* **PROBLEM DESCRIPTION**:
Your reply should be made up of every line in the records below that holds the string "slab".

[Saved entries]
_ _ _ _

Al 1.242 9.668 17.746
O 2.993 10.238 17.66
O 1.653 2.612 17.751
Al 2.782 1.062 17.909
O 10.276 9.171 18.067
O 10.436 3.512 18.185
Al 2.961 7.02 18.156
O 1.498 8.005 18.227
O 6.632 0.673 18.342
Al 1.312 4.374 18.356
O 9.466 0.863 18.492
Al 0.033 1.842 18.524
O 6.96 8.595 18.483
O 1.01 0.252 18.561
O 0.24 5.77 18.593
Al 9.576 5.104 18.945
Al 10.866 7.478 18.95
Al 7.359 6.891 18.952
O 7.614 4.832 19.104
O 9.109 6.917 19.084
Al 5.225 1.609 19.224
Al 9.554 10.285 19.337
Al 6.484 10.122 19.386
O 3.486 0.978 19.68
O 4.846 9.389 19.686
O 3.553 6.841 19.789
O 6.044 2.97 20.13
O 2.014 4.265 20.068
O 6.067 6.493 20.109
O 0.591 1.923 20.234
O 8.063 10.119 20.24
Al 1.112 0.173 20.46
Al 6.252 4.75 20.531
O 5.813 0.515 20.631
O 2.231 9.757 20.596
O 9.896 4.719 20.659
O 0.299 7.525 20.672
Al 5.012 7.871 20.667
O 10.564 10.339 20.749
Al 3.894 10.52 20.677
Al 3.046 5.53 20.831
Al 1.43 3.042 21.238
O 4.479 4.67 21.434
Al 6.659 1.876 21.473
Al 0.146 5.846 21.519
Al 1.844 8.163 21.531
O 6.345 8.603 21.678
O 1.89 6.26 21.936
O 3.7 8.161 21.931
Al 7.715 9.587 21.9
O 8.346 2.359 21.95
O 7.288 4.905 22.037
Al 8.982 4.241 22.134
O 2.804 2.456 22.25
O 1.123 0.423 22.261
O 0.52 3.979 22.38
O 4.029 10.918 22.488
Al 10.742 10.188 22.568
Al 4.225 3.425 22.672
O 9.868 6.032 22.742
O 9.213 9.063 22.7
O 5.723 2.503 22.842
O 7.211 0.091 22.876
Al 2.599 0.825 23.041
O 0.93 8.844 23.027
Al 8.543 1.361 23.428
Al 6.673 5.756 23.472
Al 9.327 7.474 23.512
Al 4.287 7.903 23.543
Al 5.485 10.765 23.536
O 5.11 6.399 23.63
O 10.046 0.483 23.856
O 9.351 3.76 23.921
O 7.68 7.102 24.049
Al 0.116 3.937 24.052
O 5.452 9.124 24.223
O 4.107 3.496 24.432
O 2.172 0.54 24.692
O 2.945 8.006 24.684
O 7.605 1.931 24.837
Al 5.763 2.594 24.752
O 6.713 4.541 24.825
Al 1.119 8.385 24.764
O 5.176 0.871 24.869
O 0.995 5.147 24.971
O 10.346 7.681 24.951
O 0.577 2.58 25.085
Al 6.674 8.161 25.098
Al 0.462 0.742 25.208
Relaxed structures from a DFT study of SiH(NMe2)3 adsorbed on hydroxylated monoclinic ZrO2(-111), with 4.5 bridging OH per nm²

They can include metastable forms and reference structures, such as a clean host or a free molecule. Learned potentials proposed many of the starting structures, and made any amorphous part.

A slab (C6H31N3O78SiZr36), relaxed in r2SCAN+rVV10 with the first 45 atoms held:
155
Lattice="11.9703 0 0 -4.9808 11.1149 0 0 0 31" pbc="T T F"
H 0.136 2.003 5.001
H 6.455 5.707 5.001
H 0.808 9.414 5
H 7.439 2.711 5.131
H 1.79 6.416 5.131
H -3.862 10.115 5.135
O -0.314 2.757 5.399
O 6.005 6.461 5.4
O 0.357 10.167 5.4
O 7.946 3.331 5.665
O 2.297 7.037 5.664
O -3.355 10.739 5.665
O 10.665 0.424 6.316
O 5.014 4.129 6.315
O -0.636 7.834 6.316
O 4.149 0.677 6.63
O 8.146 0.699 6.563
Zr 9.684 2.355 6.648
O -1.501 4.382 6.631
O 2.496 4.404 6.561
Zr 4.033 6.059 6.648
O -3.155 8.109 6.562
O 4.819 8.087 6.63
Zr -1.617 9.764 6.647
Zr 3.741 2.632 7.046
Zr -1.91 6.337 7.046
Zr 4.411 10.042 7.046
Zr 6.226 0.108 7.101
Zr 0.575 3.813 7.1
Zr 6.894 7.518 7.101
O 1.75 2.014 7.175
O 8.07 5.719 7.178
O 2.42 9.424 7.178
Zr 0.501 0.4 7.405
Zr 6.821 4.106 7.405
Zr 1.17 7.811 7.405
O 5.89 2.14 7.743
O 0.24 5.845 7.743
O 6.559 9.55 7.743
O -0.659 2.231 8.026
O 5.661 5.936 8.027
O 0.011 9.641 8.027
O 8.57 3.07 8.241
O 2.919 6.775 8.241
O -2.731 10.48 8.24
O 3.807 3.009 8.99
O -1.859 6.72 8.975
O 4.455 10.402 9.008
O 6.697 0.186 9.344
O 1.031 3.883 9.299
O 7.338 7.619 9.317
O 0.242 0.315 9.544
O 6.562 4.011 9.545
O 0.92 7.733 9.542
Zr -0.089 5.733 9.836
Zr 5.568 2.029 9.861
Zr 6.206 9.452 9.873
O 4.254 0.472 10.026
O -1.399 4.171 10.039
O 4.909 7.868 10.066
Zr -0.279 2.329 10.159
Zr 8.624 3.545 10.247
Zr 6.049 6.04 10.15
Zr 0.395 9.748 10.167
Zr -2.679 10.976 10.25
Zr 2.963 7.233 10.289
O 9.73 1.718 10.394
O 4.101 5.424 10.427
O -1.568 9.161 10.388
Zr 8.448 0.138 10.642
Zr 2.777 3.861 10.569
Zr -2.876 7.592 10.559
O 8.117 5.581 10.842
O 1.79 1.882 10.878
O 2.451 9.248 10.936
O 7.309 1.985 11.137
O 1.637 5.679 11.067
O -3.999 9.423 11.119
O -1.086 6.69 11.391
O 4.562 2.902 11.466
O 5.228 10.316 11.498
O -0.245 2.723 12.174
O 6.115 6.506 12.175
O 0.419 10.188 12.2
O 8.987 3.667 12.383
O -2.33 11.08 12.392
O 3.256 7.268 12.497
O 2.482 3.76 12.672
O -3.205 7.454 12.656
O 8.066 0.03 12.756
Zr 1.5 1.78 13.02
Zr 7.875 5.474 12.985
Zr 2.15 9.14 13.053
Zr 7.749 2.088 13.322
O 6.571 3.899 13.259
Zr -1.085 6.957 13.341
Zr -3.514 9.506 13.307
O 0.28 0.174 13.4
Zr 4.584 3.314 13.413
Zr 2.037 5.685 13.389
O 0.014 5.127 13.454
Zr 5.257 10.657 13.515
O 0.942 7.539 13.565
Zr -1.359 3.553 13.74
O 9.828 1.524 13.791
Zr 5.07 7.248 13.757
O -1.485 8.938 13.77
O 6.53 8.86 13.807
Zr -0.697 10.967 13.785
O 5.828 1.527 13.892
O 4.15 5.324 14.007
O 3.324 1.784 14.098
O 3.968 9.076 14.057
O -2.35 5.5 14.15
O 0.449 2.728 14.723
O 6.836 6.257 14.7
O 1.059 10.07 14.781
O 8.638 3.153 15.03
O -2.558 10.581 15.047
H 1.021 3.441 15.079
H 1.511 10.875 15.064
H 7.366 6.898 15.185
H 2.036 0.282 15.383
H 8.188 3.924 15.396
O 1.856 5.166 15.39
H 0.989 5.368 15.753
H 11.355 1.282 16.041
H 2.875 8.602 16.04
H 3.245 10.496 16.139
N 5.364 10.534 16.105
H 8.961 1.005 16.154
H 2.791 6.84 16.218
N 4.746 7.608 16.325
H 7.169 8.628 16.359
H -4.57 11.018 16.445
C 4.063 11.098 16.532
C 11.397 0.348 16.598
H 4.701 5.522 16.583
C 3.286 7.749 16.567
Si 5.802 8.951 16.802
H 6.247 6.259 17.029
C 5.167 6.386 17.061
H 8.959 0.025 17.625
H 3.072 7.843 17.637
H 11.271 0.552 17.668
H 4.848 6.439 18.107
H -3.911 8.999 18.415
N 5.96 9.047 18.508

_ _ _ _

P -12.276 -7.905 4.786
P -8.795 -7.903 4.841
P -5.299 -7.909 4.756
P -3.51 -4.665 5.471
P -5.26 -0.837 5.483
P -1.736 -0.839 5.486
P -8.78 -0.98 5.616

_ _ _ _

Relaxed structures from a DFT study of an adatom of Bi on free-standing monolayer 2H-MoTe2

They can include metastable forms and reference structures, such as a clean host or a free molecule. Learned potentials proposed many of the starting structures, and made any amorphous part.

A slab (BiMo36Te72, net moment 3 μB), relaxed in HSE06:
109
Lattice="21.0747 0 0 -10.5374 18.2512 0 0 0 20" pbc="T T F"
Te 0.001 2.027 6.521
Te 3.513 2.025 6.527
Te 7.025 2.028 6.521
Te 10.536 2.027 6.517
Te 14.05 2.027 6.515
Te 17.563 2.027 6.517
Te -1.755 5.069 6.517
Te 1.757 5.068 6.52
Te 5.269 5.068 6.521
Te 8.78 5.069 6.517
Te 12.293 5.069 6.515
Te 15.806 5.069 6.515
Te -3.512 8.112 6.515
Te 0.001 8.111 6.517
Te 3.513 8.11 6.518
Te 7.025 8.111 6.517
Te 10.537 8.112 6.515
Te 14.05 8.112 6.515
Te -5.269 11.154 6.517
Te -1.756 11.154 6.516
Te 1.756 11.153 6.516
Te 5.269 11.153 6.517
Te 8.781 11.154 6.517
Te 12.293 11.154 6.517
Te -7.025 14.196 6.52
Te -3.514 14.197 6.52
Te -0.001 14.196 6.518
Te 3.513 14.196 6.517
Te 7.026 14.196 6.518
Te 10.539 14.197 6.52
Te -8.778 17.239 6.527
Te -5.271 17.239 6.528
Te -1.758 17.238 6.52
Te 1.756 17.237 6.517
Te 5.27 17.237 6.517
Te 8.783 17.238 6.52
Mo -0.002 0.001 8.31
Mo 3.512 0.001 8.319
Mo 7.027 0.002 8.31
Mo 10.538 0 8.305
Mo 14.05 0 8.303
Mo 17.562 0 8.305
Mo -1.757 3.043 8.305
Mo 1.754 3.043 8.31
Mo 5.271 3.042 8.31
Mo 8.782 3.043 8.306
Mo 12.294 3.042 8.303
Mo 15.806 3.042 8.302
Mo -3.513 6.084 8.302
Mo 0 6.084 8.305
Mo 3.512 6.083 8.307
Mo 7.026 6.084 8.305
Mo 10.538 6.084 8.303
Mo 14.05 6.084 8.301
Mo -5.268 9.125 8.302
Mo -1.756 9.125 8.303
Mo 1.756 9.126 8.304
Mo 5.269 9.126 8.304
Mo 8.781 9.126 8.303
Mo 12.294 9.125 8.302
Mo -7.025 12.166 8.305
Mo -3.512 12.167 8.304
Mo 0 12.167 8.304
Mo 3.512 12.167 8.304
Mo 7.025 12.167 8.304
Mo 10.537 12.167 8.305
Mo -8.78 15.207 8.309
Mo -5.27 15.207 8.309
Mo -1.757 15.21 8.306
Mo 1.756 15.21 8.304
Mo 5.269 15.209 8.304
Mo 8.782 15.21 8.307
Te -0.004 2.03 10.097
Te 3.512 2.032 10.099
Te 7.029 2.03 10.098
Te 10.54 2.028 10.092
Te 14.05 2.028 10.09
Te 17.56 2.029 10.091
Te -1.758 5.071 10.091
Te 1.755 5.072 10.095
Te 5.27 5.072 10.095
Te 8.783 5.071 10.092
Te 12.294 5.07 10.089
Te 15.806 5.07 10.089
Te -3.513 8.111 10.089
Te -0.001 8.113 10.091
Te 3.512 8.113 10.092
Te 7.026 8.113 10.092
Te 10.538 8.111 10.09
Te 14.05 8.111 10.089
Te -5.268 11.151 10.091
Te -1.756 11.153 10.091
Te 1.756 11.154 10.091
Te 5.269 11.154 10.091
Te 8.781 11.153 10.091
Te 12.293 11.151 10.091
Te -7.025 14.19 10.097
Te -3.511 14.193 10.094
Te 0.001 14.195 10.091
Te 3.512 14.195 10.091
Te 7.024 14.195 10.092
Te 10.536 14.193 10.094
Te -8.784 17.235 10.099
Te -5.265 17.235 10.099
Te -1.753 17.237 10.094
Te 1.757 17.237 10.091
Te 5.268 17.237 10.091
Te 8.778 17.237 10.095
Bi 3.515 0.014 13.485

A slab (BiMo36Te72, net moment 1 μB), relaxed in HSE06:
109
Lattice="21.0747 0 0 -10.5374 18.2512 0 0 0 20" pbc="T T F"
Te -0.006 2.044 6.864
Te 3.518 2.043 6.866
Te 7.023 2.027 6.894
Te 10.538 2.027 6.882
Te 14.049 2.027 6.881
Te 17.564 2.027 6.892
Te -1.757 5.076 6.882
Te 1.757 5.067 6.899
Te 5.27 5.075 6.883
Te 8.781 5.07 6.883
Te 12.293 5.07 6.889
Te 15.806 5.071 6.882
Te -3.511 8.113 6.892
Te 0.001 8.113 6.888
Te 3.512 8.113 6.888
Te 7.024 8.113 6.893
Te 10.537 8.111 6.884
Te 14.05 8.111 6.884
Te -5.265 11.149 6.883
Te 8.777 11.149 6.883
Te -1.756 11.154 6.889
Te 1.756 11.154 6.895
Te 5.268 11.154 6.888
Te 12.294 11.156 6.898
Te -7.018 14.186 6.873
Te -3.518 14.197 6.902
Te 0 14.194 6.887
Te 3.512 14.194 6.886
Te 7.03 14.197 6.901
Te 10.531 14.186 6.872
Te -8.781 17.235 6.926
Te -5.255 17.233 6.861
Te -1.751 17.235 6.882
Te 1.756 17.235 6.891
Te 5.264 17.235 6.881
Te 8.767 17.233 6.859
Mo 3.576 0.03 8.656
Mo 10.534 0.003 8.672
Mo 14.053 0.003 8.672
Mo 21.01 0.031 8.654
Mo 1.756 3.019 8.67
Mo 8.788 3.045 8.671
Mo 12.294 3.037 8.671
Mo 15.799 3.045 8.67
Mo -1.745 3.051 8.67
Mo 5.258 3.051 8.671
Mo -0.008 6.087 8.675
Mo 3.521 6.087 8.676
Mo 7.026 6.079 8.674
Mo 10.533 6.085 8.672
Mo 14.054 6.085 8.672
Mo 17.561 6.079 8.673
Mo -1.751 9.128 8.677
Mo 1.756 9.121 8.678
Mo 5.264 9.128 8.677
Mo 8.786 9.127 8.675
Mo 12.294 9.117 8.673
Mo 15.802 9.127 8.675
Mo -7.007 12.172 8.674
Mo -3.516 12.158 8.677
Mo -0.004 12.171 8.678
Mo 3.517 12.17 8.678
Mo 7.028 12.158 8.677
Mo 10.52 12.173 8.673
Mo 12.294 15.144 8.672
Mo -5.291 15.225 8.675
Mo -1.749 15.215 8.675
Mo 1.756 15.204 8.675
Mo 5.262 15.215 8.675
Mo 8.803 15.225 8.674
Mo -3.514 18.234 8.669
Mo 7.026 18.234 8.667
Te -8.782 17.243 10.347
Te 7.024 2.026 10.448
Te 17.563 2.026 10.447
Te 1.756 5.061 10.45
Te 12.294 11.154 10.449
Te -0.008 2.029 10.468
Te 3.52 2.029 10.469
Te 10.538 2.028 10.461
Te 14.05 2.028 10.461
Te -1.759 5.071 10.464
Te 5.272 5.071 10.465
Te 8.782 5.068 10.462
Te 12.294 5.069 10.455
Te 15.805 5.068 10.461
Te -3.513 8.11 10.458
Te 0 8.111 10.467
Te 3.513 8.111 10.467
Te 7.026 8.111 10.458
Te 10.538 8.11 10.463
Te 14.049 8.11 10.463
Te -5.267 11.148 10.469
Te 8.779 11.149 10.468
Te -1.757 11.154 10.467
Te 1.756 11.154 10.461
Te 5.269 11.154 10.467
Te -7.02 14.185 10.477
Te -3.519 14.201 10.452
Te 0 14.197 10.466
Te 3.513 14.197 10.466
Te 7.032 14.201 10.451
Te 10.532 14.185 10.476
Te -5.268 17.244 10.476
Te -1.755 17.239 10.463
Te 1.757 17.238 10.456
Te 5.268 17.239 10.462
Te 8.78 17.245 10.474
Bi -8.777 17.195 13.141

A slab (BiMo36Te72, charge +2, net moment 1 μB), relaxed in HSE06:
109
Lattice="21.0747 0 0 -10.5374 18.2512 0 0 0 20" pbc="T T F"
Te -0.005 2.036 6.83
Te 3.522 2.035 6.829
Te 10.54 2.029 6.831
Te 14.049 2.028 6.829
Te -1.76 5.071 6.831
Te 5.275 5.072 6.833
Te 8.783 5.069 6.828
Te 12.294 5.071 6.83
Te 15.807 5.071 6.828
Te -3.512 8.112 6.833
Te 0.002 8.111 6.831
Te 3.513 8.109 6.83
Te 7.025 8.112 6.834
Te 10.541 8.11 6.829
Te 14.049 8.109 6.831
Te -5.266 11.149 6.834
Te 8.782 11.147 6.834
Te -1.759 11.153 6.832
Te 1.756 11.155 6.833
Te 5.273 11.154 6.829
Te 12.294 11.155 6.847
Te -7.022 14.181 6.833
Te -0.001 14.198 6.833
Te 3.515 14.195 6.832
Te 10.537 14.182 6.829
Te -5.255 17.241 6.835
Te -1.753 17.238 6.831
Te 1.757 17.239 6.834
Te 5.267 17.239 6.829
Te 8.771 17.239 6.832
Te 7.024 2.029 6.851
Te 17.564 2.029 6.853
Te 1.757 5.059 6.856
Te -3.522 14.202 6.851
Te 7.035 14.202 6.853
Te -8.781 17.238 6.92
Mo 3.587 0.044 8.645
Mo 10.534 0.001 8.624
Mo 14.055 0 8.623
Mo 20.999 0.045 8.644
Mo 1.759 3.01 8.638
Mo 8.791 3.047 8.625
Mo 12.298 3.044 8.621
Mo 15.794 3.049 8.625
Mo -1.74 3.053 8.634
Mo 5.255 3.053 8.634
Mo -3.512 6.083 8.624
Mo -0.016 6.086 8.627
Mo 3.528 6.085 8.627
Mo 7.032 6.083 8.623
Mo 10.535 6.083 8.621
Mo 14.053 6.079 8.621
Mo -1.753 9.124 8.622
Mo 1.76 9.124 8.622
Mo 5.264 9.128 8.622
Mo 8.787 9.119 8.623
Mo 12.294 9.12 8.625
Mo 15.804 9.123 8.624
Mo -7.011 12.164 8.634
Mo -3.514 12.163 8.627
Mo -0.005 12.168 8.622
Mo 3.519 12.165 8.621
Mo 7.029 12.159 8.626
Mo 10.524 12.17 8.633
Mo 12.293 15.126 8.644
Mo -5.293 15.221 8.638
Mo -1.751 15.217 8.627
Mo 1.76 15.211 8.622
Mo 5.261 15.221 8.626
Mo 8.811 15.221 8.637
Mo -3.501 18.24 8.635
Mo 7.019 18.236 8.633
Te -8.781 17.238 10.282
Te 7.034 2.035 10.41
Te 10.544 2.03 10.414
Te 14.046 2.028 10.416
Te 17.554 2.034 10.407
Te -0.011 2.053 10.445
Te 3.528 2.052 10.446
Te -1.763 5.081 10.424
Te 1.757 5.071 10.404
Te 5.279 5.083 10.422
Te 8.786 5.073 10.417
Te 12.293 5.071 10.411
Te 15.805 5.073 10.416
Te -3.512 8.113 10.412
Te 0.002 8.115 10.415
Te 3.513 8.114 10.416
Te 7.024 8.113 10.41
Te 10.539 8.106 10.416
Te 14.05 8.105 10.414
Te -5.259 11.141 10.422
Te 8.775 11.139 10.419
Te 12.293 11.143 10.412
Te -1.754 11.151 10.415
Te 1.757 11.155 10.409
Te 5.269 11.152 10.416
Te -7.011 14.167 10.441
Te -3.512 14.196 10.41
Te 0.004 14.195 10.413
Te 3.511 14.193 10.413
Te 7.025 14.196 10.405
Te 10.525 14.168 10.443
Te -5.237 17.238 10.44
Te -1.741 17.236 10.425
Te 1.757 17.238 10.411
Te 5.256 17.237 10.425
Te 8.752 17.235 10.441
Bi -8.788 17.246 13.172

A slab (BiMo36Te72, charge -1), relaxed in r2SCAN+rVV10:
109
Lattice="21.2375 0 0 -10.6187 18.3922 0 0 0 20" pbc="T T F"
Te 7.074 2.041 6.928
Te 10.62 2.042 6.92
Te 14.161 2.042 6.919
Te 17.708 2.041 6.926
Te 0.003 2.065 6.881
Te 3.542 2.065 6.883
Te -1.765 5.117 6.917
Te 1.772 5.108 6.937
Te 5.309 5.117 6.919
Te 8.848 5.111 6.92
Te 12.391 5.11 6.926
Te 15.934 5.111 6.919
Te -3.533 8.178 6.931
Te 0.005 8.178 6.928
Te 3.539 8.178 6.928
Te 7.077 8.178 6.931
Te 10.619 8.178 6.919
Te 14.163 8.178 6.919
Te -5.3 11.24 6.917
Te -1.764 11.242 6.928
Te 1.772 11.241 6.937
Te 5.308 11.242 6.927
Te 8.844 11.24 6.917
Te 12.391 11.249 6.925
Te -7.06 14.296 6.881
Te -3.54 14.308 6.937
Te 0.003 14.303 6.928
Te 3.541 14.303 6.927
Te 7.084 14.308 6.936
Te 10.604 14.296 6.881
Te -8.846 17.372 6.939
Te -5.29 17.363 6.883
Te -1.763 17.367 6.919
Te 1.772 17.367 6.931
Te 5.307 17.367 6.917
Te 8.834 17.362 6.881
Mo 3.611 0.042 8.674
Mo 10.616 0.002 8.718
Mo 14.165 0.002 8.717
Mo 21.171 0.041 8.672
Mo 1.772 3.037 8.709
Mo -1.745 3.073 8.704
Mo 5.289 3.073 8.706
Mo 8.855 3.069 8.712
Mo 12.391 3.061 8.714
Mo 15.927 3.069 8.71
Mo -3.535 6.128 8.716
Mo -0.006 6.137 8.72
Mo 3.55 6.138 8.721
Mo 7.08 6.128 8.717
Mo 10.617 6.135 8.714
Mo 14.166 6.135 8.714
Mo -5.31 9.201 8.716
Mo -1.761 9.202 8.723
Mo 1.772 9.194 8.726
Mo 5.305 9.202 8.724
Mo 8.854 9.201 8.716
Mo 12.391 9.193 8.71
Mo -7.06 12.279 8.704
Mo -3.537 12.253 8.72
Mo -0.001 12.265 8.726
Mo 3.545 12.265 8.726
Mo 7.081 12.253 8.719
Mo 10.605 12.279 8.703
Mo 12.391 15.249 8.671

_ _ _ _

* **WRITTEN RESPONSE**:
A slab (C6H31N3O78SiZr36), relaxed in r2SCAN+rVV10 with the first 45 atoms held:
A slab (BiMo36Te72, net moment 3 μB), relaxed in HSE06:
A slab (BiMo36Te72, net moment 1 μB), relaxed in HSE06:
A slab (BiMo36Te72, charge +2, net moment 1 μB), relaxed in HSE06:
A slab (BiMo36Te72, charge -1), relaxed in r2SCAN+rVV10:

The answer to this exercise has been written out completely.